EXERCISE PROMPT: Return only what lies between the first line of the entries and the line containing "ZrMn6Ge6 in #191", both lines included.

+++

GaB2N2P (space group Amm2, No. 38), keeping the AlB2N2P lattice | r2SCAN+rVV10 (remark: doubtful) | hole effective mass m_h* harmonically averaged over directions 0.701 m₀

Computed values

Crystal; Space group; Case; Method; Remark; Result
hafnium nitride Hf₃N₄; Pnma; -; DFT (PBEsol); doubtful; unit-cell parameter a 9.691 Å
MoRhCo6; P4/mmm; -; PET-OMat-S (machine-learned potential); -; V/N 11.6 Å³/atom
C1 S2 Ta1 V1; P3m1; -; HSE06+D3(BJ); -; V/N 13.8 Å³/atom
La3AuN3; P4/mmm; +1.5% uniaxial strain along [100]; HSE03+SOC; -; "mean density of states in a window of roughly ±0.2 eV centred on EF 0.233 states/eV per atom; strain energy 2.069 meV atom⁻¹; uniaxial normal stress (compression negative) 2.434 GPa"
Computed values

ZrMn6Ge6 in #191 / PBEsol+DMFT / maximum PM-phase persistent d-shell moment: 1.668 μB / max. d-shell μ_inst: 2.468 μB
ScNbGe, film with its surfaces parallel to the (001) planes, ≈7-Å-thick layer with the outermost Sc substituted by As, indices in the ordered crystal's lattice basis / PBEsol+DMFT / maximum PM-phase persistent d-shell moment: 0.048 μB / max. d-shell μ_inst: 1.677 μB / quasiparticle mass enhancement: 1.057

+++

REPLY:
GaB2N2P (space group Amm2, No. 38), keeping the AlB2N2P lattice | r2SCAN+rVV10 (remark: doubtful) | hole effective mass m_h* harmonically averaged over directions 0.701 m₀

Computed values

Crystal; Space group; Case; Method; Remark; Result
hafnium nitride Hf₃N₄; Pnma; -; DFT (PBEsol); doubtful; unit-cell parameter a 9.691 Å
MoRhCo6; P4/mmm; -; PET-OMat-S (machine-learned potential); -; V/N 11.6 Å³/atom
C1 S2 Ta1 V1; P3m1; -; HSE06+D3(BJ); -; V/N 13.8 Å³/atom
La3AuN3; P4/mmm; +1.5% uniaxial strain along [100]; HSE03+SOC; -; "mean density of states in a window of roughly ±0.2 eV centred on EF 0.233 states/eV per atom; strain energy 2.069 meV atom⁻¹; uniaxial normal stress (compression negative) 2.434 GPa"
Computed values

ZrMn6Ge6 in #191 / PBEsol+DMFT / maximum PM-phase persistent d-shell moment: 1.668 μB / max. d-shell μ_inst: 2.468 μB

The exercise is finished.